*Instructions to follow*:
In the entries that follow, find every line containing "molecules" and copy it.
□ □ □
First-principles data

LDA on r2SCAN+rVV10 geometries gives the 6-cation-layer α-Al2O3(11-20) slab (corundum, R-3c) in vacuum (indexing cell 4.8 Å × 4.8 Å × 13.0 Å, H2O uptake of 5 per 36 Å² per side) (remark: not checked against measurements; some molecules are loosely bound and turn easily; sensitive to the arrangement of H) an abs(E_vac(top face) − E_vac(bottom face)) of 0.00 eV.
r2SCAN+rVV10 predicts that an isolated slab with 8 metal-atom layers built from bulk P21/c ZrO2 in the (011) orientation (after adsorption of 3 HF per 38 Å² on each of the two surfaces) (remark: not checked against measurements; sensitive to the arrangement of H) has an abs(E_vac(top face) − E_vac(bottom face)) of 0.00 eV and an ionisation energy minus that of the adsorbate-free film (taken from the bulk valence band edge, mean of both sides) of 1.55 eV.
HSE06 on r2SCAN+rVV10 geometries gives a Pca2_1 Hf0.5Zr0.5O2 (010) slab in vacuum (2 cation layers) (polar along c, Hf and Zr ordered in alternate layers, after adsorption of 2 H2O on each face of the 27 Å² cell) (remark: not checked against measurements; sensitive to the arrangement of H) an abs(E_vac(top face) − E_vac(bottom face)) of 0.00 eV.
PBEsol on r2SCAN+rVV10 geometries gives a freestanding (110)-oriented tetragonal HfO2 (P42/nmc) thin film with a thickness of 4 cation layers (indexing cell 3.6 Å × 3.6 Å × 5.2 Å, H2O uptake of 2 per 26 Å² per side) (remark: not checked against measurements; sensitive to the arrangement of H) an abs(E_vac(top face) − E_vac(bottom face)) of 0.00 eV.
PBEsol on r2SCAN+rVV10 geometries gives a free-standing β-Ga2O3 (100) slab (C2/m phase) with 6 cation layers (Miller indices referred to a 12.2 × 3.0 × 5.8 Å cell, 2×1 surface cell, 2 HCl adsorbed per 35 Å² cell on each surface) (remark: not checked against measurements; sensitive to the arrangement of H) an abs(E_vac(top face) − E_vac(bottom face)) of 0.00 eV.
PBEsol on r2SCAN+rVV10 geometries predicts that a free-standing (101) film of 6 cation layers cut from rutile (P42/mnm) GeO2 (2×1 cell, with 2 HCl taken up on each face per 46 Å² cell) (remark: not checked against measurements; sensitive to the arrangement of H) has an abs(E_vac(top face) − E_vac(bottom face)) of 0.00 eV.
r2SCAN+rVV10 predicts that a freestanding anatase (I41/amd) TiO2 (101) slab with 4 cation layers (2×1 slab, coverage of 5 H2O per 39 Å² on each face) (remark: not checked against measurements; some molecules are loosely bound and turn easily; sensitive to the arrangement of H) has an abs(E_vac(top face) − E_vac(bottom face)) of 0.02 eV and an ionisation energy minus that of the adsorbate-free film (taken from the bulk valence band edge, mean of both sides) of -0.79 eV.
r2SCAN+rVV10 gives a free-standing (100) film of 8 cation layers cut from rock salt (Fm-3m) MgO (2×2 cell, with 2 × (O replaced by NH) on each face per 35 Å² cell) (remark: not checked against measurements; sensitive to the arrangement of H) an abs(E_vac(top face) − E_vac(bottom face)) of 0.00 eV and an ionisation energy minus that of the adsorbate-free film (taken from the bulk valence band edge, mean of both sides) of -0.26 eV.
r2SCAN+rVV10 gives a wurtzite ZnO (11-20) slab model (space group P63mc, 10 cation layers, no substrate) (after adsorption of 3 H2O per 29 Å² on each of the two surfaces) (remark: not checked against measurements; some molecules are loosely bound and turn easily; sensitive to the arrangement of H) an abs(E_vac(top face) − E_vac(bottom face)) of 0.01 eV and an ionisation energy minus that of the adsorbate-free film (taken from the bulk valence band edge, mean of both sides) of -0.86 eV.
r2SCAN+rVV10 predicts that a substrate-free cubic CeO2 film (Fm-3m fluorite phase, (110) orientation, 8 cation layers) (after adsorption of 4 H2O per 42 Å² on each of the two surfaces) (remark: not checked against measurements; sensitive to the arrangement of H) has an abs(E_vac(top face) − E_vac(bottom face)) of 0.00 eV and an ionisation energy minus that of the adsorbate-free film (taken from the bulk valence band edge, mean of both sides) of 1.16 eV.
□ □ □
*Result of this exercise*:
LDA on r2SCAN+rVV10 geometries gives the 6-cation-layer α-Al2O3(11-20) slab (corundum, R-3c) in vacuum (indexing cell 4.8 Å × 4.8 Å × 13.0 Å, H2O uptake of 5 per 36 Å² per side) (remark: not checked against measurements; some molecules are loosely bound and turn easily; sensitive to the arrangement of H) an abs(E_vac(top face) − E_vac(bottom face)) of 0.00 eV.
r2SCAN+rVV10 predicts that a freestanding anatase (I41/amd) TiO2 (101) slab with 4 cation layers (2×1 slab, coverage of 5 H2O per 39 Å² on each face) (remark: not checked against measurements; some molecules are loosely bound and turn easily; sensitive to the arrangement of H) has an abs(E_vac(top face) − E_vac(bottom face)) of 0.02 eV and an ionisation energy minus that of the adsorbate-free film (taken from the bulk valence band edge, mean of both sides) of -0.79 eV.
r2SCAN+rVV10 gives a wurtzite ZnO (11-20) slab model (space group P63mc, 10 cation layers, no substrate) (after adsorption of 3 H2O per 29 Å² on each of the two surfaces) (remark: not checked against measurements; some molecules are loosely bound and turn easily; sensitive to the arrangement of H) an abs(E_vac(top face) − E_vac(bottom face)) of 0.01 eV and an ionisation energy minus that of the adsorbate-free film (taken from the bulk valence band edge, mean of both sides) of -0.86 eV.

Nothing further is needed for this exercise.